* **Aim of the exercise**
With nothing omitted, transcribe the entries exactly as written.

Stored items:
- - -

# A fitted model's guesses for real and hypothetical materials (not simulated directly)

We ran ML-r2SCAN with HSE06 band edges on SrVO3/GaN(10-10) (remark: this method failed a lab check) and found that its n-type SBH is 1.06 eV. When ErGa3/Si(100), with segregated Zn is calculated with ML-r2SCAN with HSE06 band edges (remark: this method failed a lab check; 4f levels left out), the n-type SBH is 0.23 eV.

Task: estimate the ML-r²SCAN result for a neutral indium-site vacancy (V_In) in Sc₅Zn₂In₂Ga₅Si₂Pb₂ in Cmce, No. 64 (indium-rich environment).
Answer: E_f 0.85 eV

Task: estimate the ML-r²SCAN result for Li in Al at 850 K.
Answer: ΔG_seg at grain boundaries -0.20 eV

Q: What does ML-r²SCAN give for NiIrTe6 in R-3?
A: The shear modulus μ is 32.7 GPa.

Q: What does ML-r2SCAN on a learned potential's paths give for Bᵢ migration in Ga₄Zn₃B₂ in Cmcm, No. 63 (path: the easiest)?
A: The migration energy barrier is 0.71 eV.

Task: estimate the ML-r²SCAN result for CaK₂P₂O₆(101̄) surface in C2/m, No. 12.
Answer: ionisation energy 5.00 eV

Q: What does ML-r²SCAN give for a crystalline TaYN₂ gate electrode on amorphous HfSiO₄ (remark: a learned potential made the glass)?
A: The W_sep (unrelaxed) is 1.47 J/m^2.

Q: What does ML-HSE06 give for substitutional oxygen on the phosphorus site (O_P) in BP in P6₃mc, No. 186 (remark: further charges may be stable)?
A: The transition level ε(+/0) measured from the VBM is 0.27 eV.

Task: estimate the ML-r2SCAN+rVV10 result for Sb₇OsTe₁₆ in I4̄, No. 82.
Answer: shear modulus μ 14.4 GPa

Task: estimate the ML-r2SCAN with HSE06's shift result for amorphous Ge26Si31As3Se40 (remark: a learned potential made the glass; this method failed a lab check).
Answer: predicted Tauc gap 1.18 eV

Q: What does ML-r²SCAN give for a BiTi gate electrode on amorphous ZrO₂, with 4.5 O/nm² at the interface (remark: a learned potential made the glass; this method failed a lab check)?
A: The effective work function is 3.79 eV.

Task: estimate the ML-GGA-PBEsol result for W₂Ge₃O₁₂(110) surface in Cccm, No. 66.
Answer: ionisation energy 7.93 eV

Task: estimate the ML-r²SCAN result for BeTaB in P6̄m2, No. 187.
Answer: bulk modulus B0 256 GPa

Values estimated by a neural network for possibly hypothetical materials (not simulated directly).

We ran ML-r2SCAN on the (01-15) surface of Ir3Be2C4 in R-3m and found that its surface energy γ is 1.52 J/m2. We ran ML-r2SCAN on Sc₃BaSr₂N₆ (031) in Pmmn and found that its surface energy γ is 0.81 J/m2. We ran ML-r2SCAN on BeCa₄S₅ (210) in I4̄ and found that its surface energy γ is 0.53 J/m2. When CuPdRh (101) in P4/nmm is calculated with ML-r2SCAN, the surface energy γ is 1.97 J/m2.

{"compound": "junction between KTa₀.₅Nb₀.₅O₃ and KNbO₃ on NdScO₃(001)", "method": "an ML model of a dielectric-dependent hybrid+SOC", "remark": "this method failed a lab check", "conduction band step from KTa₀.₅Nb₀.₅O₃ to KNbO₃ [eV]": -0.29}
{"compound": "junction between NaTa₀.₂₅Nb₀.₇₅O₃ and SrTi₀.₇₅Ge₀.₂₅O₃ on K₀.₅Ag₀.₅NbO₃(001)", "method": "an ML model of a dielectric-dependent hybrid+SOC", "remark": "this method failed a lab check", "conduction band step from NaTa₀.₂₅Nb₀.₇₅O₃ to SrTi₀.₇₅Ge₀.₂₅O₃ [eV]": 0.39}
{"compound": "β-Al1.25In0.5Ga0.25O3/β-Al1.5Ga0.5O3 on β-Al0.25Ga1.75O3(−201)", "method": "an ML model of a dielectric-dependent hybrid+SOC", "remark": "this method failed a lab check", "conduction band step from β-Al₁.₂₅In₀.₅Ga₀.₂₅O₃ to β-Al₁.₅Ga₀.₅O₃ [eV]": 0.64}
{"compound": "junction between β-Al₀.₇₅Ga₁.₂₅O₃ and β-Al₀.₂₅In₀.₂₅Ga₁.₅O₃ on β-In₀.₅Ga₁.₅O₃(001)", "method": "an ML model of a dielectric-dependent hybrid+SOC", "remark": "this method failed a lab check", "conduction band step from β-Al₀.₇₅Ga₁.₂₅O₃ to β-Al₀.₂₅In₀.₂₅Ga₁.₅O₃ [eV]": -0.52}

# Output of a DFT surrogate for possibly hypothetical materials (not simulated directly)

With ML-r²SCAN+rVV10, we obtain for a (10-14)-oriented surface of CaNi2Si (space group P6_3/mmc) an E_vac − EF of 3.7 eV.

With ML-r2SCAN, we obtain for a (100)-oriented surface of CaLuF5 (space group C2/c) a specific surface energy of 0.5 J m-2.

Calculations on Pu4In28Pt7Au (space group I4/mmm) with ML-r2SCAN yield a ΔEf of -0.5 eV atom⁻¹.

Calculations on Nb5V7O30 (space group P2) with ML-r2SCAN yield a K0 of 62 GPa.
Values estimated by a neural network (not simulated directly).

orthorhombic CrGa2Bi3O9 (Pnma) by ML-r2SCAN+U -> effective mass of holes 4.6 m_0
Sr3CdTa2O9 (C2) by ML-r2SCAN -> effective mass of holes 2.06 m_0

Values estimated by a neural network for real and hypothetical materials.

[ML-DFT (r2SCAN)] Ag14ZnSn (Amm2): Drude plasma energy ħΩ_p = 6.33 eV
[ML-DFT (r2SCAN)] RhSc16Pt15O56 (R-3m): predicted bandgap = 0.39 eV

Estimates, from a fitted model

# ML-estimated energy gap [eV]; ML-estimated bulk modulus [GPa]; ML-estimated heat of formation [eV/atom]
Bi12AsO20, 3.07 61 -1.3
B0.8Al0.2As, 1.78 123 -0.17
I4/m Ba0.82Sr1.18ZnWO6, 3.60 134 -2.7
Bi0.57Dy0.43VO4, 2.60 110 -2.5
KNdGeO4, 5.25 83 -2.8
Mn1.97Fe0.03SiO4, 4.87 130 -2.5
Cc Ag2HfMo3O12, 2.69 83 -2.0
CaPdI4O12, 1.94 35.4 -0.74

- SiMgBHfON glass (30.3 at.% Si, 3 at.% Mg, 1.8 at.% B, 1.8 at.% Hf, 49.2 at.% O and 13.9 at.% N): ML-r²SCAN+rVV10 (remark: a learned potential made the glass) density ρ 2.82 g/cm3
- Pb(111)/GeO₂(110) (rutile structure) interface: ML-r²SCAN+rVV10 with HSE06 band edges electron injection barrier 0.34 eV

{"compound": "Ni₁₈Sb₄PdPt", "space_group": "P4/mmm, tetragonal", "method": "ML-r2SCAN meta-GGA", "Debye temperature [K]": 402}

- - -

* **Exercise answer**
# A fitted model's guesses for real and hypothetical materials (not simulated directly)

We ran ML-r2SCAN with HSE06 band edges on SrVO3/GaN(10-10) (remark: this method failed a lab check) and found that its n-type SBH is 1.06 eV. When ErGa3/Si(100), with segregated Zn is calculated with ML-r2SCAN with HSE06 band edges (remark: this method failed a lab check; 4f levels left out), the n-type SBH is 0.23 eV.

Task: estimate the ML-r²SCAN result for a neutral indium-site vacancy (V_In) in Sc₅Zn₂In₂Ga₅Si₂Pb₂ in Cmce, No. 64 (indium-rich environment).
Answer: E_f 0.85 eV

Task: estimate the ML-r²SCAN result for Li in Al at 850 K.
Answer: ΔG_seg at grain boundaries -0.20 eV

Q: What does ML-r²SCAN give for NiIrTe6 in R-3?
A: The shear modulus μ is 32.7 GPa.

Q: What does ML-r2SCAN on a learned potential's paths give for Bᵢ migration in Ga₄Zn₃B₂ in Cmcm, No. 63 (path: the easiest)?
A: The migration energy barrier is 0.71 eV.

Task: estimate the ML-r²SCAN result for CaK₂P₂O₆(101̄) surface in C2/m, No. 12.
Answer: ionisation energy 5.00 eV

Q: What does ML-r²SCAN give for a crystalline TaYN₂ gate electrode on amorphous HfSiO₄ (remark: a learned potential made the glass)?
A: The W_sep (unrelaxed) is 1.47 J/m^2.

Q: What does ML-HSE06 give for substitutional oxygen on the phosphorus site (O_P) in BP in P6₃mc, No. 186 (remark: further charges may be stable)?
A: The transition level ε(+/0) measured from the VBM is 0.27 eV.

Task: estimate the ML-r2SCAN+rVV10 result for Sb₇OsTe₁₆ in I4̄, No. 82.
Answer: shear modulus μ 14.4 GPa

Task: estimate the ML-r2SCAN with HSE06's shift result for amorphous Ge26Si31As3Se40 (remark: a learned potential made the glass; this method failed a lab check).
Answer: predicted Tauc gap 1.18 eV

Q: What does ML-r²SCAN give for a BiTi gate electrode on amorphous ZrO₂, with 4.5 O/nm² at the interface (remark: a learned potential made the glass; this method failed a lab check)?
A: The effective work function is 3.79 eV.

Task: estimate the ML-GGA-PBEsol result for W₂Ge₃O₁₂(110) surface in Cccm, No. 66.
Answer: ionisation energy 7.93 eV

Task: estimate the ML-r²SCAN result for BeTaB in P6̄m2, No. 187.
Answer: bulk modulus B0 256 GPa

Values estimated by a neural network for possibly hypothetical materials (not simulated directly).

We ran ML-r2SCAN on the (01-15) surface of Ir3Be2C4 in R-3m and found that its surface energy γ is 1.52 J/m2. We ran ML-r2SCAN on Sc₃BaSr₂N₆ (031) in Pmmn and found that its surface energy γ is 0.81 J/m2. We ran ML-r2SCAN on BeCa₄S₅ (210) in I4̄ and found that its surface energy γ is 0.53 J/m2. When CuPdRh (101) in P4/nmm is calculated with ML-r2SCAN, the surface energy γ is 1.97 J/m2.

{"compound": "junction between KTa₀.₅Nb₀.₅O₃ and KNbO₃ on NdScO₃(001)", "method": "an ML model of a dielectric-dependent hybrid+SOC", "remark": "this method failed a lab check", "conduction band step from KTa₀.₅Nb₀.₅O₃ to KNbO₃ [eV]": -0.29}
{"compound": "junction between NaTa₀.₂₅Nb₀.₇₅O₃ and SrTi₀.₇₅Ge₀.₂₅O₃ on K₀.₅Ag₀.₅NbO₃(001)", "method": "an ML model of a dielectric-dependent hybrid+SOC", "remark": "this method failed a lab check", "conduction band step from NaTa₀.₂₅Nb₀.₇₅O₃ to SrTi₀.₇₅Ge₀.₂₅O₃ [eV]": 0.39}
{"compound": "β-Al1.25In0.5Ga0.25O3/β-Al1.5Ga0.5O3 on β-Al0.25Ga1.75O3(−201)", "method": "an ML model of a dielectric-dependent hybrid+SOC", "remark": "this method failed a lab check", "conduction band step from β-Al₁.₂₅In₀.₅Ga₀.₂₅O₃ to β-Al₁.₅Ga₀.₅O₃ [eV]": 0.64}
{"compound": "junction between β-Al₀.₇₅Ga₁.₂₅O₃ and β-Al₀.₂₅In₀.₂₅Ga₁.₅O₃ on β-In₀.₅Ga₁.₅O₃(001)", "method": "an ML model of a dielectric-dependent hybrid+SOC", "remark": "this method failed a lab check", "conduction band step from β-Al₀.₇₅Ga₁.₂₅O₃ to β-Al₀.₂₅In₀.₂₅Ga₁.₅O₃ [eV]": -0.52}

# Output of a DFT surrogate for possibly hypothetical materials (not simulated directly)

With ML-r²SCAN+rVV10, we obtain for a (10-14)-oriented surface of CaNi2Si (space group P6_3/mmc) an E_vac − EF of 3.7 eV.

With ML-r2SCAN, we obtain for a (100)-oriented surface of CaLuF5 (space group C2/c) a specific surface energy of 0.5 J m-2.

Calculations on Pu4In28Pt7Au (space group I4/mmm) with ML-r2SCAN yield a ΔEf of -0.5 eV atom⁻¹.

Calculations on Nb5V7O30 (space group P2) with ML-r2SCAN yield a K0 of 62 GPa.
Values estimated by a neural network (not simulated directly).

orthorhombic CrGa2Bi3O9 (Pnma) by ML-r2SCAN+U -> effective mass of holes 4.6 m_0
Sr3CdTa2O9 (C2) by ML-r2SCAN -> effective mass of holes 2.06 m_0

Values estimated by a neural network for real and hypothetical materials.

[ML-DFT (r2SCAN)] Ag14ZnSn (Amm2): Drude plasma energy ħΩ_p = 6.33 eV
[ML-DFT (r2SCAN)] RhSc16Pt15O56 (R-3m): predicted bandgap = 0.39 eV

Estimates, from a fitted model

# ML-estimated energy gap [eV]; ML-estimated bulk modulus [GPa]; ML-estimated heat of formation [eV/atom]
Bi12AsO20, 3.07 61 -1.3
B0.8Al0.2As, 1.78 123 -0.17
I4/m Ba0.82Sr1.18ZnWO6, 3.60 134 -2.7
Bi0.57Dy0.43VO4, 2.60 110 -2.5
KNdGeO4, 5.25 83 -2.8
Mn1.97Fe0.03SiO4, 4.87 130 -2.5
Cc Ag2HfMo3O12, 2.69 83 -2.0
CaPdI4O12, 1.94 35.4 -0.74

- SiMgBHfON glass (30.3 at.% Si, 3 at.% Mg, 1.8 at.% B, 1.8 at.% Hf, 49.2 at.% O and 13.9 at.% N): ML-r²SCAN+rVV10 (remark: a learned potential made the glass) density ρ 2.82 g/cm3
- Pb(111)/GeO₂(110) (rutile structure) interface: ML-r²SCAN+rVV10 with HSE06 band edges electron injection barrier 0.34 eV

{"compound": "Ni₁₈Sb₄PdPt", "space_group": "P4/mmm, tetragonal", "method": "ML-r2SCAN meta-GGA", "Debye temperature [K]": 402}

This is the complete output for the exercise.